- [TASK ITEM]: Your output should be the lines from the start of the data through the line containing "PBEsol+DMFT predicts that", exactly and nothing more.

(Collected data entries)
──────────────────────────────
Computed values

C5H8BrIN2OTe [P-1]; rVV10 (remark: without LO-TO splitting); highest zone-center phonon: 3272 cm-1
LuF3 (lutetium trifluoride) [P6_3/m]; PBEsol+U; volume: 12.5 Å³/atom
InSe (indium(II) selenide) [P6_3/mmc], wurtzite-type initial configuration; rVV10; density of states within about 0.2 eV of the Fermi level: 0.563 states/eV per atom; mean Fermi velocity: 5.655 10⁵ m/s; elastic constant C11: 33.14 GPa; elastic constant C12: 47.33 GPa; elastic constant C13: 23.61 GPa; elastic constant C33: 85.65 GPa
RbLi2BrCl2 [Immm], +0.8% strain applied along the [010] axis; N12-SX (remark: doubtful); hole mass (harmonic mean over directions): 1.516 m_e
HfCoPdIn [P4_2/mmc]; r2SCAN meta-GGA (remark: doubtful); magnetic moment: 0.36 μB/atom
AgMnTe2 [Cm]; DFT (PBEsol); density of states within about 0.4 eV of the Fermi level: 0.534 states/eV per atom; largest spin moment on one atom: 3.349 μB
Ta4TiPt3 [Cmmm]; r2SCAN meta-GGA; density of states within about 0.2 eV of the Fermi level: 0.654 states/eV per atom
ordered Cd0.8Hg0.2O [C2/m]; OFR2; computed band gap: 0.00 eV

N12-SX gives a (100) slab of Cs₂MgSnTe₄ [I-42m] (4.5 Å thick film) (remark: doubtful: it includes the strain energy of another functional's geometry) a surface energy of 0.16 J/m².
r2SCAN+rVV10 gives Cr_Mn in KMnCl₃ [P-1] (sublattice concentration 1/6) a net spin moment of the cell of 1 μB and a largest spin moment on one atom of 4.385 μB.
DFT-LDA gives a (010) slab of Ga₃AlN₂As₂ [Cm] (3.5 Å thick film) (remark: doubtful: it includes the strain energy of another functional's geometry) a surface energy of 0.26 J/m².
PBEsol+DMFT predicts that BiFeO3 [R-3c] has a largest lasting moment of a d shell in the paramagnet of 4.666 μB and a largest instantaneous moment of a d shell of 4.697 μB.
r2SCAN meta-GGA predicts that Sb_Te (next to 2 Hf and 1 Pt) in a sheet of Hf₂PtSe₄Te₂ (sublattice concentration 1/10) has a lattice constant a of 3.788 Å, a lattice constant b of 19.43 Å, a height between the outermost atoms of 3.526 Å, a mean distance from the doped site to its 3 nearest neighbours of 2.901 Å and a change in area per atom of -0.850 %.
r2SCAN+D3(BJ) gives AsSeCl [P3m1] a hole mass (harmonic mean over directions) of 0.854 m_e, a shear modulus (Hill average) of 18.69 GPa, a Young's modulus (Hill average) of 46.79 GPa, an elastic constant C11 of 91.89 GPa, an elastic constant C12 of 26.07 GPa and an elastic constant C13 of 12.45 GPa.
SevenNet-l3i5 (machine-learned potential) predicts that Sb_Nb (next to 3 C and 3 N) in Nb₂MoCN₂ [P3m1] (sublattice concentration 1/8) has a substitution energy of 3.54 eV.
r2SCAN+rVV10 predicts that the (100) surface of ScAlN2 [P4/nmm] (12.3 Å film) has an ionization potential of 4.05 eV.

{"formula": "La3NOS2", "sg": "#12", "xc": "TPSS", "remark": "doubtful: it includes the strain energy of another functional's geometry", "enthalpy of formation [eV/atom]": -2.42}
{"formula": "Mn3AlB4", "sg": "#47", "xc": "LDA", "enthalpy of formation [eV/atom]": -0.42}
{"formula": "ZrSnSe2Te2", "sg": "#164", "xc": "LDA", "remark": "doubtful: it includes the strain energy of another functional's geometry", "enthalpy of formation [eV/atom]": -0.67}
{"formula": "CuGa2PS2", "sg": "#119", "xc": "r²SCAN", "enthalpy of formation [eV/atom]": -0.64}
{"formula": "Mg5ZnS2Te4", "sg": "#156", "xc": "SOGGA", "enthalpy of formation [eV/atom]": -0.82}
{"formula": "Lu2Al3P3S3", "sg": "Pmm2", "xc": "GGA-PBEsol", "enthalpy of formation [eV/atom]": -0.99}
{"formula": "Pb3S2Se", "sg": "#15", "xc": "GAM", "enthalpy of formation [eV/atom]": -0.44}
{"formula": "WHfS4", "sg": "#35", "xc": "HSE06+D3(BJ)", "remark": "doubtful: it includes the strain energy of another functional's geometry", "enthalpy of formation [eV/atom]": -1.15}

Computed values

HSE06 predicts that PbZn3Se4 [P-43m] has a calculated smallest direct gap of 2.301 eV.

DD-RSH-CAM+SOC gives Mg2CdSe2Te [Cmc21] (uniaxially strained by -2% along [100]) a calculated smallest direct gap of 3.131 eV.

BLYP predicts that Mg2CdZnO4 [P4mm] (under biaxial strain of -3% in the (001) plane) (remark: doubtful: it relaxed to a cell whose proportions differ from the given one's by over 8%) has a calculated smallest direct gap of 1.259 eV.

HSE06 predicts that ordered Al0.2Ga0.8As [R3m] has a calculated smallest direct gap of 1.539 eV. When Al0.2Ga0.8As (alloy, F-43m) is measured, the band gap is 1.7 eV (film, host layers of quantum well solar cell).

evGW@r²SCAN gives K4NiSb2S8 [P-1] (at the lattice parameters of K4NiP2S8) a calculated smallest direct gap of 3.553 eV.

r²SCAN predicts that ScZn2SbO6 [R3] (+2.4% uniaxial strain along [0001]) has a calculated smallest direct gap of 3.246 eV.

B1WC gives MgCu2GeTe4 [I-42m] (under biaxial strain of +3% in the (001) plane) a calculated smallest direct gap of 0.785 eV.

N12-SX predicts that wurtzite beryllium telluride [P63mc] (under biaxial strain of -1.2% in the (0001) plane) has a calculated smallest direct gap of 3.655 eV. In the lab, unstrained BeTe (F-43m) shows a smallest direct gap of 4.1 eV (298 K).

Calculated properties

Calculations on Zr₄Zn₂O (space group No. 227) with r²SCAN yield a width of the hyperbolic range of photon energy of 0.00 eV, a chroma C* of 3, a lightness L* of 76, a redness a* of 0.00, a yellowness b* of -3 and a least plasma energy over polarisations of 1.57 eV.
With r²SCAN, we obtain for Ni₂MnAl (space group No. 225) a width of the hyperbolic range of photon energy of 0.00 eV, a chroma C* of 6, a lightness L* of 73.3, a redness a* of -4, a yellowness b* of 4 and a least plasma energy over polarisations of 6.84 eV.
With r2SCAN+rVV10, we obtain for Ti2VMo2 (space group I4/mmm) a width of the hyperbolic range of photon energy of 0.00 eV, a chroma C* of 4, a lightness L* of 81, a redness a* of 1, a yellowness b* of 4 and a least plasma energy over polarisations of 3.04 eV.
With r²SCAN, we obtain for Ti₃MoAl₂ (space group No. 164) a width of the hyperbolic range of photon energy of 0.00 eV, a chroma C* of 1, a lightness L* of 80.8, a redness a* of -1, a yellowness b* of 0.0 and a least plasma energy over polarisations of 1.70 eV.
Calculations on Ta₃WTe₂S₆ (space group No. 44) with r²SCAN yield a width of the hyperbolic range of photon energy of 0.47 eV, a lightness L* of 63, a redness a* of -1, a yellowness b* of -3, a least plasma energy over polarisations of 0.51 eV and a ratio of the second-greatest to the greatest of the three principal plasma energies of 0.75.
With r2SCAN+rVV10, we obtain for Ti₄CN (space group No. 74) a width of the hyperbolic range of photon energy of 0.00 eV, a chroma C* of 14, a lightness L* of 78, a redness a* of -2, a yellowness b* of 14 and a least plasma energy over polarisations of 2.81 eV.
With r²SCAN, we obtain for MnCoGa (space group No. 107) a width of the hyperbolic range of photon energy of 0.00 eV, a chroma C* of 5, a lightness L* of 73, a redness a* of -3, a yellowness b* of -4 and a least plasma energy over polarisations of 5.74 eV.
Calculations on Ca3Ni4Sn4 (space group I-43m) with r²SCAN yield a width of the hyperbolic range of photon energy of 0.00 eV, a chroma C* of 3, a lightness L* of 74, a redness a* of 2, a yellowness b* of -1 and a least plasma energy over polarisations of 2.70 eV.
Calculations on MgSnBi2 (space group I-42d) with r2SCAN+rVV10 yield a width of the hyperbolic range of photon energy of 0.00 eV, a chroma C* of 5, a lightness L* of 68, a redness a* of -1, a yellowness b* of -5 and a share of sunlight that a flat surface absorbs of 58 %.
With r²SCAN, we obtain for Li₈Pr₇Ge₁₀ (space group No. 65) a width of the hyperbolic range of photon energy of 0.00 eV, a chroma C* of 1, a lightness L* of 74, a redness a* of 0.00, a yellowness b* of 1 and a least plasma energy over polarisations of 1.16 eV.
Calculations on YTh₃ (space group No. 221) with r2SCAN+rVV10 yield a width of the hyperbolic range of photon energy of 0.00 eV, a chroma C* of 4, a lightness L* of 89, a redness a* of -4, a yellowness b* of -1 and a least plasma energy over polarisations of 4.97 eV.
Calculations on rock-salt PaAs with r²SCAN yield a width of the hyperbolic range of photon energy of 0.00 eV, a chroma C* of 17, a lightness L* of 59.4, a redness a* of 4, a yellowness b* of -16 and a least plasma energy over polarisations of 2.61 eV.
──────────────────────────────
- [ANSWER AREA]:
Computed values

C5H8BrIN2OTe [P-1]; rVV10 (remark: without LO-TO splitting); highest zone-center phonon: 3272 cm-1
LuF3 (lutetium trifluoride) [P6_3/m]; PBEsol+U; volume: 12.5 Å³/atom
InSe (indium(II) selenide) [P6_3/mmc], wurtzite-type initial configuration; rVV10; density of states within about 0.2 eV of the Fermi level: 0.563 states/eV per atom; mean Fermi velocity: 5.655 10⁵ m/s; elastic constant C11: 33.14 GPa; elastic constant C12: 47.33 GPa; elastic constant C13: 23.61 GPa; elastic constant C33: 85.65 GPa
RbLi2BrCl2 [Immm], +0.8% strain applied along the [010] axis; N12-SX (remark: doubtful); hole mass (harmonic mean over directions): 1.516 m_e
HfCoPdIn [P4_2/mmc]; r2SCAN meta-GGA (remark: doubtful); magnetic moment: 0.36 μB/atom
AgMnTe2 [Cm]; DFT (PBEsol); density of states within about 0.4 eV of the Fermi level: 0.534 states/eV per atom; largest spin moment on one atom: 3.349 μB
Ta4TiPt3 [Cmmm]; r2SCAN meta-GGA; density of states within about 0.2 eV of the Fermi level: 0.654 states/eV per atom
ordered Cd0.8Hg0.2O [C2/m]; OFR2; computed band gap: 0.00 eV

N12-SX gives a (100) slab of Cs₂MgSnTe₄ [I-42m] (4.5 Å thick film) (remark: doubtful: it includes the strain energy of another functional's geometry) a surface energy of 0.16 J/m².
r2SCAN+rVV10 gives Cr_Mn in KMnCl₃ [P-1] (sublattice concentration 1/6) a net spin moment of the cell of 1 μB and a largest spin moment on one atom of 4.385 μB.
DFT-LDA gives a (010) slab of Ga₃AlN₂As₂ [Cm] (3.5 Å thick film) (remark: doubtful: it includes the strain energy of another functional's geometry) a surface energy of 0.26 J/m².
PBEsol+DMFT predicts that BiFeO3 [R-3c] has a largest lasting moment of a d shell in the paramagnet of 4.666 μB and a largest instantaneous moment of a d shell of 4.697 μB.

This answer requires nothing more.